_Exercise description_
Set down every record exactly as it appears.

_Records for the task_
____
## tetragonal (P42/nmc) ZrO2 supercell with 6.25 Sr atoms per 100 cation sites and 3.12 compensating vacancies per 100 O sites, with the dopants filling consecutive cation planes stacked along [001] of the polar phase, fully relaxed Zr30Sr2O62 supercell
r²SCAN+rVV10 results
remark: not checked against measurements; the tetragonal cell is distorted, and is tetragonal only on average
shortest pseudocubic lattice parameter: 5.130 angstrom
middle pseudocubic lattice parameter: 5.148 angstrom
longest cell edge in the pseudocubic setting: 5.176 angstrom

## gas-phase dissociation P(vinyl)⁻ (rearranged) → P⁻ + C2H3
ωB97M-V//ωB97X-D3(BJ) results
remark: not checked against measurements
dissociation energy D_0: 3.67 eV

## V_O–N complex near the a-Al2O3/a-InGaZnO4 interface, depth in a-InGaZnO4 = 1.5 Å, relative to interface 1
TASK results
remark: one site in one model; shallow levels aren't counted; the passivant doesn't stay bonded at the defect; the defect moves or rebonds away from this site; a nearby site is lower; a lower state of another sort isn't counted; includes a wider rearrangement of the stack; its depth differs with its charge
lowest-formation-energy charge state with the Fermi level at the valence band edge of amorphous InGaZnO4: 4 e
equilibrium defect charge in the n-type limit, EF = EC of amorphous InGaZnO4: -1 e

## bare amorphous InGaZnO4, O atom (in C5HF6O2; bonded to C, and to In of the surface) of reacted hexafluoroacetylacetone (enol) (split into C5HF6O2 (on In and Zn) and H (on O)), coverage 0.86 per nm²
r²SCAN+rVV10 results
remark: one small patch, and a learned potential made the glass; other products may be lower
r(O-C): 1.25 angstrom
O(adsorbate)-In(surface) bond distance: 2.30 angstrom
perpendicular height above the outermost heavy atom of the adsorbate-free substrate: 0.0 angstrom

## bare Ru(0001) substrate, ordered monolayer of the sulfonic acid C8H18O3S (R-SO3H → RSO3* + ½ H2, R = octyl), areal density 3.97 nm⁻², 1-molecule supercell
rev-vdW-DF2 results
remark: this kind of calculation missed its lab check; such changes were mostly too negative
ΔWF upon coating: -2.91 eV

## a free-standing (100) film of 6 cation layers cut from polar orthorhombic (Pca21) HfO2, polar axis c, with 2 NH3 taken up on each face per 25 Å² cell
r²SCAN+rVV10 results
remark: not checked against measurements; it may have no barrier to the lower form; only metastable
cation layer 1–2 spacing (surface layer = 1, avg. of both sides): 2.626 angstrom
cation layer 2–3 spacing (surface layer = 1, avg. of both sides): 2.620 angstrom
cation layer 3–4 spacing (surface layer = 1, avg. of both sides): 2.618 angstrom

## diamond cubic silicon [Fd-3m], tellurium-vacancy complex (V_Si–Te_Si), M_tot = 1 μ_B at q = -1, M_tot = 0 μ_B at q = -2
DD-r²SCAN results
remark: it has rearranged away from the named sites
total mass-weighted distortion ΔQ (-1/-2): 9.42 amu^½ Å
largest shift in atomic position between the relaxed -1 and -2 charge states: 0.76 angstrom

## reaction Ru(tmm)(CO)2* → Ru(tmm)(CO)* + CO* on Al-terminated RuAl(100), tmm: trimethylenemethane
optB88-vdW//rev-vdW-DF2 results
remark: the same calculation in rev-vdW-DF2 missed its lab check; a bond is so stretched that an adsorbate may be little more than its pieces; the barrier may be far too high, as the path may not begin at the reactant's lowest pose
Ea from the adsorbed reactant: 1.34 eV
____
_Solution to the exercise_
## tetragonal (P42/nmc) ZrO2 supercell with 6.25 Sr atoms per 100 cation sites and 3.12 compensating vacancies per 100 O sites, with the dopants filling consecutive cation planes stacked along [001] of the polar phase, fully relaxed Zr30Sr2O62 supercell
r²SCAN+rVV10 results
remark: not checked against measurements; the tetragonal cell is distorted, and is tetragonal only on average
shortest pseudocubic lattice parameter: 5.130 angstrom
middle pseudocubic lattice parameter: 5.148 angstrom
longest cell edge in the pseudocubic setting: 5.176 angstrom

## gas-phase dissociation P(vinyl)⁻ (rearranged) → P⁻ + C2H3
ωB97M-V//ωB97X-D3(BJ) results
remark: not checked against measurements
dissociation energy D_0: 3.67 eV

## V_O–N complex near the a-Al2O3/a-InGaZnO4 interface, depth in a-InGaZnO4 = 1.5 Å, relative to interface 1
TASK results
remark: one site in one model; shallow levels aren't counted; the passivant doesn't stay bonded at the defect; the defect moves or rebonds away from this site; a nearby site is lower; a lower state of another sort isn't counted; includes a wider rearrangement of the stack; its depth differs with its charge
lowest-formation-energy charge state with the Fermi level at the valence band edge of amorphous InGaZnO4: 4 e
equilibrium defect charge in the n-type limit, EF = EC of amorphous InGaZnO4: -1 e

## bare amorphous InGaZnO4, O atom (in C5HF6O2; bonded to C, and to In of the surface) of reacted hexafluoroacetylacetone (enol) (split into C5HF6O2 (on In and Zn) and H (on O)), coverage 0.86 per nm²
r²SCAN+rVV10 results
remark: one small patch, and a learned potential made the glass; other products may be lower
r(O-C): 1.25 angstrom
O(adsorbate)-In(surface) bond distance: 2.30 angstrom
perpendicular height above the outermost heavy atom of the adsorbate-free substrate: 0.0 angstrom

## bare Ru(0001) substrate, ordered monolayer of the sulfonic acid C8H18O3S (R-SO3H → RSO3* + ½ H2, R = octyl), areal density 3.97 nm⁻², 1-molecule supercell
rev-vdW-DF2 results
remark: this kind of calculation missed its lab check; such changes were mostly too negative
ΔWF upon coating: -2.91 eV

## a free-standing (100) film of 6 cation layers cut from polar orthorhombic (Pca21) HfO2, polar axis c, with 2 NH3 taken up on each face per 25 Å² cell
r²SCAN+rVV10 results
remark: not checked against measurements; it may have no barrier to the lower form; only metastable
cation layer 1–2 spacing (surface layer = 1, avg. of both sides): 2.626 angstrom
cation layer 2–3 spacing (surface layer = 1, avg. of both sides): 2.620 angstrom
cation layer 3–4 spacing (surface layer = 1, avg. of both sides): 2.618 angstrom

## diamond cubic silicon [Fd-3m], tellurium-vacancy complex (V_Si–Te_Si), M_tot = 1 μ_B at q = -1, M_tot = 0 μ_B at q = -2
DD-r²SCAN results
remark: it has rearranged away from the named sites
total mass-weighted distortion ΔQ (-1/-2): 9.42 amu^½ Å
largest shift in atomic position between the relaxed -1 and -2 charge states: 0.76 angstrom

## reaction Ru(tmm)(CO)2* → Ru(tmm)(CO)* + CO* on Al-terminated RuAl(100), tmm: trimethylenemethane
optB88-vdW//rev-vdW-DF2 results
remark: the same calculation in rev-vdW-DF2 missed its lab check; a bond is so stretched that an adsorbate may be little more than its pieces; the barrier may be far too high, as the path may not begin at the reactant's lowest pose
Ea from the adsorbed reactant: 1.34 eV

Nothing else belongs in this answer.